### Exercise goal
A word-for-word copy of the lines from the one holding "Na3HS (R-3c)" through the final line of the records below is the only output asked for.
::: Records for processing
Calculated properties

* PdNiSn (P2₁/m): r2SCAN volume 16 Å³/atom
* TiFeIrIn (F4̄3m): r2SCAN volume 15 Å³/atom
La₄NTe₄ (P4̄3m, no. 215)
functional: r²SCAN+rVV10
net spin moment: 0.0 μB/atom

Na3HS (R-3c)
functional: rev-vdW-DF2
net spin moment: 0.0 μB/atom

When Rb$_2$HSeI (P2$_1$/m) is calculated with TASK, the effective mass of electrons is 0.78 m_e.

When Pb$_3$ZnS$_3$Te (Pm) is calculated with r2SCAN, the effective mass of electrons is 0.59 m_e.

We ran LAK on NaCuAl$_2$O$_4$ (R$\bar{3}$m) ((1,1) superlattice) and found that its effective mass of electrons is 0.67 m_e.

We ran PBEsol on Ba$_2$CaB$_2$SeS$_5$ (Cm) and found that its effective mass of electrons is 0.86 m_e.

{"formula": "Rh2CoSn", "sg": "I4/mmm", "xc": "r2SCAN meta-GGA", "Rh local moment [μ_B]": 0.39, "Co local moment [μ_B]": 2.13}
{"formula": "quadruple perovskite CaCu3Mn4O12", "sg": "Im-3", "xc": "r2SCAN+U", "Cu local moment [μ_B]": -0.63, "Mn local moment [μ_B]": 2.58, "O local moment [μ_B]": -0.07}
::::::
### Final answer
Na3HS (R-3c)
functional: rev-vdW-DF2
net spin moment: 0.0 μB/atom

When Rb$_2$HSeI (P2$_1$/m) is calculated with TASK, the effective mass of electrons is 0.78 m_e.

When Pb$_3$ZnS$_3$Te (Pm) is calculated with r2SCAN, the effective mass of electrons is 0.59 m_e.

We ran LAK on NaCuAl$_2$O$_4$ (R$\bar{3}$m) ((1,1) superlattice) and found that its effective mass of electrons is 0.67 m_e.

We ran PBEsol on Ba$_2$CaB$_2$SeS$_5$ (Cm) and found that its effective mass of electrons is 0.86 m_e.

{"formula": "Rh2CoSn", "sg": "I4/mmm", "xc": "r2SCAN meta-GGA", "Rh local moment [μ_B]": 0.39, "Co local moment [μ_B]": 2.13}
{"formula": "quadruple perovskite CaCu3Mn4O12", "sg": "Im-3", "xc": "r2SCAN+U", "Cu local moment [μ_B]": -0.63, "Mn local moment [μ_B]": 2.58, "O local moment [μ_B]": -0.07}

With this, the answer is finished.